▸ **Exercise aim**
Only certain lines below are wanted: those starting at the line containing "At the ML-r²SCAN level, the (111)" and ending at the line containing "PdYTeO$_6$ in No.", both included, each retyped exactly.

▸ **Data for the task**
Predictions of a model fitted to DFT for materials that may not exist:

Formula, Symmetry, System, Method, Remark, Result
Ti2CsAs3O12, P6_3/m, -, ML-r2SCANh, -, ε(0) 13.2
VSi-terminated A15-type V3Si (001)/Hf (0001) interface, -, -, ML-r2SCAN+rVV10, this method failed a lab check, interfacial work of separation 4.23 J/m²
Fm-3m NiSi2(110) on Fm-3m LaMg3(110), -, -, ML-r2SCAN+rVV10, this method failed a lab check, interfacial work of separation 2.42 J/m²
Tl8W3O13, P2, (110) surface, ML-r2SCAN+rVV10, -, ionization energy 5.32 eV
Sc6Al3Cu3AgIr, P31m, -, ML-r2SCAN meta-GGA, -, bulk modulus 101 GPa
aluminum hafnium strontium oxynitride glass (Al0.56Hf0.29Sr0.15O0.903N0.445), -, -, ML-r2SCAN+rVV10, a learned potential made the glass, energy of formation ΔEf -2.70 eV atom⁻¹
C10H7F2CoO2, P-1, -, ML-HSE06 hybrid DFT, -, estimated band gap 4.02 eV
Te0.35Nb0.35Ta0.18Ti0.12O2.26 glass, -, -, ML-r2SCAN with HSE06's shift, a learned potential made the glass; this method failed a lab check, estimated optical band gap (Tauc) 3.84 eV
K6SrI8, Fm-3m, -, ML-r2SCAN+rVV10, -, effective mass of electrons 0.37 m₀
ScTiSbO6, P4_2nm, -, ML-HSE06 hybrid DFT, -, estimated band gap 3.68 eV
W2CdGa, Cmmm, (021) surface, ML-r2SCAN meta-GGA, -, E_ads(H) from r2SCAN -0.65 eV
Ba4TaSbAu2O12, P2_1/m, -, ML-HSE06 hybrid DFT, -, estimated band gap 2.81 eV
AgCuCdSiS4, I-4, -, ML-HSE06+D3, -, estimated band gap 2.22 eV
CuMn2MgS4, I-42m, -, ML-r2SCAN meta-GGA, without LO-TO splitting, top zone-centre optical mode 340 1/cm
NaCuSnTe2, Pnma, (100) surface, ML-r2SCAN+rVV10, -, ionization energy 3.67 eV
1L-h-BN/Sc (10-10), -, -, ML-r2SCAN+rVV10 with HSE06 band edges, this method failed a lab check, n-type Schottky barrier 1.56 eV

{"compound": "Br3Ge2H6SbTe", "space_group": "Pbcm, #57", "method": "ML-r2SCAN+rVV10", "effective mass of holes [m_e]": 1.07}
{"compound": "BiFO2Sr", "space_group": "P2_1/m, #11", "method": "ML-r²SCAN", "effective mass of holes [m_e]": 1.80}
{"compound": "Br2IK3", "space_group": "P-3m1, #164", "method": "ML-r2SCAN+rVV10", "effective mass of holes [m_e]": 2.79}
{"compound": "Bi4Ge9O33Ru3Sr3", "space_group": "P-6c2, #188", "method": "ML-r²SCAN", "effective mass of holes [m_e]": 10.4}
{"compound": "C2KPtRb", "space_group": "P3m1, #156", "method": "ML-r²SCAN", "effective mass of holes [m_e]": 0.53}
{"compound": "Br2Se2U", "space_group": "C2/m, #12", "method": "ML-r2SCAN+rVV10", "effective mass of holes [m_e]": 8.0}
{"compound": "BaKS3Sm", "space_group": "Cmcm, #63", "method": "ML-r²SCAN", "effective mass of holes [m_e]": 1.31}
{"compound": "Sr4MnRuO8", "space_group": "Cmmm", "method": "ML-r2SCAN+U", "effective mass of holes [m_e]": 1.50}
{"compound": "C16H17NO5", "space_group": "P21", "method": "ML-r2SCAN+rVV10", "effective mass of holes [m_e]": 11.7}
{"compound": "Mg3Se5Ti", "space_group": "P-4m2, #115", "method": "ML-r2SCAN+rVV10", "effective mass of holes [m_e]": 1.17}
{"compound": "As4Fe", "space_group": "C222_1, #20", "method": "ML-r²SCAN", "effective mass of holes [m_e]": 1.80}
{"compound": "Cr3F24Na4NiPd", "space_group": "P-1, #2", "method": "ML-r2SCAN+U", "effective mass of holes [m_e]": 19.1}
# Surrogate-model predictions for possibly hypothetical materials (not simulated directly)

[ML-HSE06 on a learned potential's paths] Sr2CoSbO6 (C2/m, #12), O vacancy hopping, ion charge: -2, path: the easiest: migration barrier = 0.78 eV
[ML-r²SCAN+rVV10 with HSE06 band edges] cubic LaAlO3(110) grown on cubic LaN(100): valence offset (film less substrate) = -3.24 eV
[ML-DD-RSH-CAM] SrCuAgGeSe4 (Pc, #7), N dopant on a Se site (remark: further charges may be stable): transition level above valence band (0/-1) = 0.65 eV
[ML-r2SCAN] F-terminated diamond(001) contacted by Zn: interface energy = -3.48 J/m²
[ML-HSE06+SOC] AlP0.5Sb0.5/In0.4375Al0.125Ga0.4375P on InAs0.5625P0.4375(001) (remark: this method failed a lab check): hole barrier from the first layer into the second = 0.14 eV
[ML-r2SCAN] Y2Zn2Cu3 (C2/m, #12): predicted band gap = 0.00 eV
[ML-r2SCAN] MgPt2Si(041) (Cmcm, #63): adsorption energy of O by r2SCAN = -0.57 eV
[ML-r²SCAN+rVV10] CuAu(101) in contact with La2O3(0001) (A-type sesquioxide structure) (remark: this method failed a lab check): work of separation = 0.91 J/m²
[ML-r2SCAN] Sr3Zn7Al2 (R-3m, #166): plasma frequency = 4.46 eV
[ML-r²SCAN+U and HSE06] LiBaNpF8 (P1, #1): static permittivity = 9.1
[ML-r2SCAN] Li4AcPuV4O17 (P41, #76): mean electron mass = 38 electron masses
[ML-r²SCAN+rVV10] C8Li12Ag2N4O6S (C2/c, #15): mean electron mass = 1.39 electron masses
[ML-r²SCAN+rVV10] Cs2SeBr6 (Fm-3m, #225): mean electron mass = 0.42 electron masses
[ML-r²SCAN with HSE06's shift] Sb71Te29 glass (at.%) (remark: a learned potential made the glass; this method failed a lab check): predicted Tauc gap = 0.27 eV
[ML-r2SCAN] MgAg2Al2 (C2/m, #12): predicted band gap = 0.00 eV
[ML-r²SCAN with HSE06's shift] (SiO2)0.876(Y2O3)0.124 glass (remark: a learned potential made the glass; this method failed a lab check): predicted Tauc gap = 6.62 eV
[ML-r²SCAN+rVV10] P4Te3I2(010) (Pnma, #62): surface energy = 0.19 J/m²
[ML-r²SCAN+rVV10 with HSE06 band edges] Er9Al2GaS18 (P21/c, #14), Er antisite on the Ga site (remark: further charges may be stable; 4f levels left out): transition level above valence band (0/-1) = 2.96 eV
[ML-r2SCAN] Zr3Cr21Co2Si3Ge3 (Cmcm, #63), neutral Si vacancy, Si-rich: defect formation energy = 3.41 eV
[ML-r2SCAN] Y2Rh3CuGe4 (P-4m2): shear modulus = 31.5 GPa
[ML-HSE06+SOC] AlP/In0.8125Al0.1875As0.25P0.75 heterostructure on InP(001) (remark: this method failed a lab check): hole barrier from the first layer into the second = -0.18 eV
[ML-HSE06] Y5Sn3As (P-6m2, #187): predicted band gap = 0.00 eV
[ML-r2SCAN] SmMoNiGe2(001) (P4/nmm, #129): surface energy = 1.60 J/m²
[ML-r2SCAN] crystalline ReC gate on a-ZrO2, interfacial oxygen 4.5 nm⁻² (remark: a learned potential made the glass): unrelaxed work of separation = 3.07 J/m²
[ML-r²SCAN+rVV10] (SiO2)0.424(CaO)0.4(B2O3)0.094(Al2O3)0.082 glass (remark: a learned potential made the glass): formation energy = -3.11 eV/atom
[ML-r²SCAN with HSE06 band edges] ZnS (P63mc, #186), Mn dopant on a Zn site (remark: further charges may be stable): transition level above valence band (0/-1) = 3.40 eV
[ML-r2SCAN] Mg5TeS4 (C2/m): shear modulus = 48.2 GPa
[ML-r2SCAN] CaY2HfO6 (R3): mean linear thermal expansion at 300 K = 6.5 ppm/K
[ML-r²SCAN+rVV10] Mg8ZrO6 (R-3, #148): shear modulus = 54 GPa
[ML-r²SCAN+rVV10] ML BiOI/ZrSiSe: unrelaxed work of separation = 0.24 J/m²
[an ML model of a dielectric-dependent hybrid+SOC] AgTaO3/PbSnO3 heterostructure on Y0.5Bi0.5Ga0.75Lu0.25O3(001) (remark: this method failed a lab check): hole barrier from the first layer into the second = 0.08 eV
[ML-r2SCAN] Ra3Mn3As2O14 (Cm, #8), neutral O vacancy, O-rich: defect formation energy = 1.18 eV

Mg3B6C8 (C2/c)
functional: ML-r²SCAN
effective mass (holes): 0.71 m₀

orthorhombic NaEr(CO3)2 (Pmc2_1, no. 26)
functional: ML-r²SCAN
effective mass (holes): 4.6 m₀

BaRa2OS2 (Pmmn)
functional: ML-r²SCAN
effective mass (holes): 1.33 m₀

orthorhombic Sr11La7PdSe10N7 (Imm2, no. 44)
functional: ML-r2SCAN+rVV10
effective mass (holes): 1.23 m₀

orthorhombic Ag4SeBr6 (Imm2, no. 44)
functional: ML-r2SCAN+rVV10
effective mass (holes): 1.73 m₀

Rb2Li2HfCd2Se5S (C2/m)
functional: ML-r2SCAN+rVV10
effective mass (holes): 0.89 m₀

monoclinic pentabismuth heptaoxide nitrate (P2_1/c, no. 14)
functional: ML-r²SCAN
effective mass (holes): 7.9 m₀

trigonal Ca4In(SH)S5 (P3m1, no. 156)
functional: ML-r2SCAN+rVV10
effective mass (holes): 1.65 m₀

monoclinic Sn11H8FN3O (Pc, no. 7)
functional: ML-r2SCAN+rVV10
effective mass (holes): 0.72 m₀

BaVFeSnF9 (P-1)
functional: ML-r2SCAN+U
effective mass (holes): 26.6 m₀

KGe3As3 (Pnma)
functional: ML-r2SCAN+rVV10
effective mass (holes): 0.68 m₀

Zn2InS2(PS4) (P-1)
functional: ML-r²SCAN
effective mass (holes): 1.51 m₀

monoclinic Sr5PbS6 (C2/m, no. 12)
functional: ML-r2SCAN+rVV10
effective mass (holes): 2.28 m₀

Bi2S2BrCl (P4/mbm)
functional: ML-r2SCAN+rVV10
effective mass (holes): 0.82 m₀

cubic magnesium hexafluorotitanate (Fm-3m, no. 225)
functional: ML-r²SCAN
effective mass (holes): 3.6 m₀

monoclinic NbSbO4 (P2_1, no. 4)
functional: ML-r²SCAN
effective mass (holes): 2.38 m₀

# Machine-learning estimates for known or invented materials (not calculations)

crystal	space group	functional	remark	result
Ca2NiH4	C2/c	ML-r2SCAN	without LO-TO splitting	top zone-centre optical mode 1547 1/cm
Cs3ScSe3 (0 0 1) surface	C2/m	ML-r2SCAN	-	γ_surf 0.2 J/m2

At the ML-r²SCAN level, the (001) face of Y2OsBi in No. 123 shows a vacuum work function of 4.37 eV.
At the ML-r²SCAN level, the (111) surface of ZrSiSe in P4/nmm shows a vacuum work function of 4.41 eV.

Values estimated by a neural network for known or invented materials (not first-principles results)

MoSc$_2$ in No. 63; ML-r2SCAN, from the Fermi surface; mean plasma frequency 2.61 eV
CrO$_5$CuH$_2$ in No. 2; ML-r2SCAN+U+rVV10; formation energy -1.26 eV per atom
NiIBr$_4$ in No. 15; ML-r2SCAN+U+rVV10; formation energy -0.25 eV per atom
PdYTeO$_6$ in No. 55; ML-r²SCAN; shear modulus 65 GPa
hexagonal SrAgP(10-12) on trigonal ZrS$_2$(0001); ML-r2SCAN+rVV10 (remark: this method failed a lab check); work of separation 0.90 J/m²
Zn$_3$Sb$_2$P$_4$ in No. 14; ML-r2SCAN+rVV10; hole mass 0.40 m_e
β-Al$_{0.75}$In$_{0.5}$Ga$_{0.75}$O$_3$/β-Ga$_2$O$_3$, strained to β-Lu$_2$O$_3$ (001); an ML model of a dielectric-dependent hybrid + SOC (remark: this method failed a lab check); electron barrier from the first layer into the second -0.18 eV
film of orthorhombic Bi$_2$TeO$_6$(110) on zinc-blende AlSb(111)A, lattice match 2; ML-r2SCAN+rVV10 with HSE06 band edges; valence offset (film less substrate) -2.23 eV
Cr$_3$TaB$_4$ in No. 44; ML-r²SCAN; plasma frequency 2.27 eV
Fm-3m NdTe(100) on P63/mmc InSe(0001); ML-r2SCAN+rVV10 with HSE06 band edges (remark: this method failed a lab check; 4f levels left out); electron barrier 0.00 eV
non-crystalline Si$_{48}$As$_{17}$Se$_{35}$; ML-r2SCAN+rVV10 (remark: a learned potential made the glass); Young's modulus 37.4 GPa
Cu$_3$Mg$_6$Y$_3$Se$_{20}$ in No. 166, neutral point defect $\mathrm{V_{Se}}$, selenium chemical potential at its upper limit; ML-r2SCAN+rVV10; formation energy 0.16 eV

According to ML-r2SCAN+rVV10, Rh(111) on NiSi(011) (MnP structure) (remark: this method failed a lab check) has a work of separation of 4.33 J/m².
At the ML-r2SCAN+rVV10 level, LaInO3(100) covered by Zn(0001) (remark: this method failed a lab check) shows a work of separation of 0.96 J/m².
According to ML-r2SCAN+rVV10, Ag(111) on Y-ended YB2(0001) (aluminium diboride structure) (remark: this method failed a lab check) has a work of separation of 2.52 J/m².
According to ML-r2SCAN+rVV10, W2B(101) covered by Pt(001) (remark: this method failed a lab check) has a work of separation of 5.49 J/m².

| Formula | Space group | Case | Theory | Heat capacity weighted anharmonic linewidth percent of frequency |
|---|---|---|---|---|
| Ra4SbPO | No. 107 | 300 K | ML-r2SCAN+rVV10 | 6.0 |
| TiO(NO3)2 (titanium oxynitrate) | No. 144 | 300 K | ML-r2SCAN+U | 6.0 |
| AsPPbO7 | No. 7 | 300 K | ML-r2SCAN+rVV10 | 3.5 |
| NiMg5O12 (nickel magnesium oxide) | No. 12 | 300 K | ML-r2SCAN+U+rVV10 | 0.9 |
| ZrPO4 | No. 13 | 300 K | ML-r2SCAN+U | 1.5 |
| Gd2Si2O7 (gadolinium disilicate) | No. 92 | 300 K | ML-r2SCAN meta-GGA | 1.6 |
| Ca6TiS8 (calcium titanium sulfide) | No. 225 | 300 K | ML-r2SCAN meta-GGA | 1.4 |
| In5P3S3 | No. 25 | 300 K | ML-r2SCAN+rVV10 | 1.1 |
| ErOI | No. 59 | 300 K | ML-r2SCAN+rVV10 | 2.0 |
| Fr2ZrS3 (francium zirconium sulfide) | No. 11 | 300 K | ML-r2SCAN+rVV10 | 5.3 |
| LuCaO3 (lutetium calcium oxide) | No. 14 | 300 K | ML-r2SCAN+U | 3.2 |
| Sr2Mn3PbS3O3 | No. 8 | 300 K | ML-r2SCAN meta-GGA | 3.7 |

# ML estimates for possibly hypothetical materials

1. thallium gallium sulfide TlGa13S20 in #146, temperature: 300: ML-r²SCAN+rVV10 isotopically pure average lattice thermal conductivity at 300 K (r2SCAN, BTE) 0.8 W m⁻¹ K⁻¹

Machine-learning estimates

PrSn6As4 in No. 187 / ML-r²SCAN / ρλ: 35.0 ×10⁻¹⁶ Ω m²
Mg15MnS16 in No. 229 / ML-r2SCAN+rVV10 / zero-point energy (ZPE): 42.6 meV/atom
LiBaFeTe3 in No. 63 / ML-r2SCAN+rVV10 / valence-band separation Ev1 − Ev2: 0.061 eV
Sr2CuAu in No. 160 / ML-r2SCAN+rVV10 / elastic constant C12: 30 GPa
Y5Sn3/ZnO (10-10) / ML-r2SCAN with HSE06 band edges (remark: this method failed a lab check) / hole Schottky barrier: 2.79 eV
La3Si2Zn in P4/mmm / ML-r²SCAN / elastic constant C13: 39 GPa
BaMg2Sb2 in No. 164 / ML-r2SCAN+rVV10 / energy distance from the lowest conduction band to the next: 1.43 eV
AlH2SICl2 in No. 4 / ML-r2SCAN+rVV10 / electron effective mass mn* (density of states): 1.40 mₑ
Ca2Fe5Cu5 in No. 47 / ML-r²SCAN / ε″ (interband, 1.5 eV): 22.1
InxGa1−xP (x = 0.8125)/AlAs1−xSbx (x = 0.875) heterostructure, strained to In0.4375Ga0.5625As (110) / ML-HSE06 + SOC / predicted band gap of AlAs0.125Sb0.875: 0.95 eV
CoVGeO6 in No. 102 / ML-r2SCAN+U / phonon free energy at 298 K: 63 meV/atom
Ba2Ge11Rh4S12O3 in No. 62 / ML-r2SCAN and r2SCAN+rVV10 / ionic contribution to the dielectric constant: 6.5
ZnCr7O16 in No. 81 / ML-r2SCAN+U / volume per atom: 12.7 Å3/atom
Sc2ZnCu5Si2 in P4/mbm / ML-r²SCAN / reflectance at 650 nm: 54.5 %
Mg4Cu35Ni7AgPt5 in No. 15 / ML-r²SCAN / bare intraband plasma frequency ħω_p: 4.73 eV
HfV2Mn3 in P4/mmm / ML-r²SCAN / spin polarization at EF: 0 %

▸ **Task answer**
At the ML-r²SCAN level, the (111) surface of ZrSiSe in P4/nmm shows a vacuum work function of 4.41 eV.

Values estimated by a neural network for known or invented materials (not first-principles results)

MoSc$_2$ in No. 63; ML-r2SCAN, from the Fermi surface; mean plasma frequency 2.61 eV
CrO$_5$CuH$_2$ in No. 2; ML-r2SCAN+U+rVV10; formation energy -1.26 eV per atom
NiIBr$_4$ in No. 15; ML-r2SCAN+U+rVV10; formation energy -0.25 eV per atom
PdYTeO$_6$ in No. 55; ML-r²SCAN; shear modulus 65 GPa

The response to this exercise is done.